• **WHAT THE TASK ASKS**
Look through the entries below and extract exactly the lines from the one containing "Within PET-MAD-S 1.6+D3(BJ)" through the one containing "Within r²SCAN, triclinic", ends included.

Content starts

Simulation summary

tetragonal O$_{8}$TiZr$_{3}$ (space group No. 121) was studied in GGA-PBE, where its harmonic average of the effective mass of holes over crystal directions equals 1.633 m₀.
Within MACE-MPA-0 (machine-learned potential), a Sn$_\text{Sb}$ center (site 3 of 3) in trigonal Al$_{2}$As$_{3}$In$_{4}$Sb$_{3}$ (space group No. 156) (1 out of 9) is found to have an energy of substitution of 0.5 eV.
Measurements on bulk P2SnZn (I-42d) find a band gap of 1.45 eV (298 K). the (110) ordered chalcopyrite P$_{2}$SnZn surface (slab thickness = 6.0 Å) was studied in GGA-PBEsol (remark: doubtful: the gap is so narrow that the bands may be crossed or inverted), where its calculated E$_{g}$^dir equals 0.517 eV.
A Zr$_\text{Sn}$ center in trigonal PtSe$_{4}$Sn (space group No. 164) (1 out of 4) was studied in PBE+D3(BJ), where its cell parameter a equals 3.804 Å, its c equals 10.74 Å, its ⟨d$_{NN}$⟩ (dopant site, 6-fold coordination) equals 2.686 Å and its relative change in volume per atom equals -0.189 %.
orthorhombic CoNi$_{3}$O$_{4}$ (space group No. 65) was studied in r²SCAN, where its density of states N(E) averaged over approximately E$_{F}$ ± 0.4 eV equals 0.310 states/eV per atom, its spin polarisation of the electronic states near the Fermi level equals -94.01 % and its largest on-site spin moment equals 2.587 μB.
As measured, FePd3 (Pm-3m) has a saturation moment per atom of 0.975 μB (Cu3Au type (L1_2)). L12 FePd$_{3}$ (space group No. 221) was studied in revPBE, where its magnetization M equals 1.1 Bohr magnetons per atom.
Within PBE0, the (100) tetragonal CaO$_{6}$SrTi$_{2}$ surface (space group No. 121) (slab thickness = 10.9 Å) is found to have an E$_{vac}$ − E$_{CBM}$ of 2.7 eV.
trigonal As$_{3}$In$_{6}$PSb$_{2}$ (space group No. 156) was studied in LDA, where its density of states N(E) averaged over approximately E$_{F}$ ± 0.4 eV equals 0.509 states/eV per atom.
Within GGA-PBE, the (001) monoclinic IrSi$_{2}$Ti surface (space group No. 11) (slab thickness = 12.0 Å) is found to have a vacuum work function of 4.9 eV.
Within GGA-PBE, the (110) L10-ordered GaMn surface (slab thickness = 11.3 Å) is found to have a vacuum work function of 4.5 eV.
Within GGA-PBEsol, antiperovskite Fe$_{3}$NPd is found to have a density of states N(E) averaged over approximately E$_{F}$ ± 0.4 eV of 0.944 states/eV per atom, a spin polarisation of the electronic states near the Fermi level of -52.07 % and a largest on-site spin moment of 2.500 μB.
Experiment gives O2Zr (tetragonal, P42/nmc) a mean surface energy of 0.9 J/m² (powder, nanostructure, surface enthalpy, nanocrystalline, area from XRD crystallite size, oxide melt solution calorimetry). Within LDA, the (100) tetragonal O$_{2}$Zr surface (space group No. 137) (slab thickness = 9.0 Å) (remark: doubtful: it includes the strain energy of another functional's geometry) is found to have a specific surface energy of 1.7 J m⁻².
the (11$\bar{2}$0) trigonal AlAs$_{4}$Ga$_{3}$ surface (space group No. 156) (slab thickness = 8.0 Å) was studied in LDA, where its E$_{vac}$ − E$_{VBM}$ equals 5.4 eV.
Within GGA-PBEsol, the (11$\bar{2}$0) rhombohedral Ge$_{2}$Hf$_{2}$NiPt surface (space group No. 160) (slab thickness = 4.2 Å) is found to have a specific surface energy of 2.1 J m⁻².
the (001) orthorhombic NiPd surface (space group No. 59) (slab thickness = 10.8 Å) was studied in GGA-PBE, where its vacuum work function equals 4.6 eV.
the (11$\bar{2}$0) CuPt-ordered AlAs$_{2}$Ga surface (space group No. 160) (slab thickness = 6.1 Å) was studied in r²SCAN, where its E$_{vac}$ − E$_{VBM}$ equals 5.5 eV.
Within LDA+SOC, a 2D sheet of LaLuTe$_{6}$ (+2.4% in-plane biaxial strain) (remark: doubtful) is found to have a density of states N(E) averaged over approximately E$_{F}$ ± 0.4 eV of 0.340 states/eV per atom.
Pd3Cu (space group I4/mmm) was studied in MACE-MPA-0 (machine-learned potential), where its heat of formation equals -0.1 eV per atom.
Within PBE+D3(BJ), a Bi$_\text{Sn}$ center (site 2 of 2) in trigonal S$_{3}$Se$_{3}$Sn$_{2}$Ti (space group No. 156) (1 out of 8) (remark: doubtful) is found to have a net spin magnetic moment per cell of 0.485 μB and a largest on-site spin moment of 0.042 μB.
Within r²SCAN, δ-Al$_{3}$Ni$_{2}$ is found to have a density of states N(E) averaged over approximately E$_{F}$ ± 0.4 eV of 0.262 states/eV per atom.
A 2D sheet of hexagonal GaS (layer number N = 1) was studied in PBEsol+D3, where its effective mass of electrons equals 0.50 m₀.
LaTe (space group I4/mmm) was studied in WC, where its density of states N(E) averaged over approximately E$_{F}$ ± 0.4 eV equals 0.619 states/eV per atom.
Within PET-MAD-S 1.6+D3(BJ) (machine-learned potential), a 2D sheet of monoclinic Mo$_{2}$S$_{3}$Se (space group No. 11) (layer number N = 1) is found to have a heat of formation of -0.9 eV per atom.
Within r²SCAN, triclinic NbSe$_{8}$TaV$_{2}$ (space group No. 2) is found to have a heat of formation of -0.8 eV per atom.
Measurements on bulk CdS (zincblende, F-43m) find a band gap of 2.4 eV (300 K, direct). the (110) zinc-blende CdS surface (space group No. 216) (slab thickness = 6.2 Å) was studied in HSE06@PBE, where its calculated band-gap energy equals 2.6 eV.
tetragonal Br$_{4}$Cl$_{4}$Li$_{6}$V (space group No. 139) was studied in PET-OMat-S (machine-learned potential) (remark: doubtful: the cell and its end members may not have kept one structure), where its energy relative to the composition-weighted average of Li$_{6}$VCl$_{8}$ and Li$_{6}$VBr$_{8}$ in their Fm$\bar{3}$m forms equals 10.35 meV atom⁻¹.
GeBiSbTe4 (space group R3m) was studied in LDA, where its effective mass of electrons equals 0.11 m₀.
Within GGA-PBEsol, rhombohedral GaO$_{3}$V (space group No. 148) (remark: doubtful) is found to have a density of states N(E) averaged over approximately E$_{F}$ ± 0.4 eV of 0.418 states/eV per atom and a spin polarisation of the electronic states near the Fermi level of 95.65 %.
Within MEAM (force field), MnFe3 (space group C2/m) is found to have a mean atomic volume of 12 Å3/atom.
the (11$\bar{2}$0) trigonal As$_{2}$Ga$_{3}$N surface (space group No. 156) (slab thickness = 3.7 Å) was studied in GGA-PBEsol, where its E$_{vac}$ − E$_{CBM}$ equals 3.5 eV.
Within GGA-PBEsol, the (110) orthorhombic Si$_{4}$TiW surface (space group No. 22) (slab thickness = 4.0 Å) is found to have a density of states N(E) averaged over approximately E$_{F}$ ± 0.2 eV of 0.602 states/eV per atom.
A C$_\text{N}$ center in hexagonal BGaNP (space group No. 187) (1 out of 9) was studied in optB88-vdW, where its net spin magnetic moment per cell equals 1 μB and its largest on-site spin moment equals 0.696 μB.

Content ends

• **ANSWER FOR THIS EXERCISE**
Within PET-MAD-S 1.6+D3(BJ) (machine-learned potential), a 2D sheet of monoclinic Mo$_{2}$S$_{3}$Se (space group No. 11) (layer number N = 1) is found to have a heat of formation of -0.9 eV per atom.
Within r²SCAN, triclinic NbSe$_{8}$TaV$_{2}$ (space group No. 2) is found to have a heat of formation of -0.8 eV per atom.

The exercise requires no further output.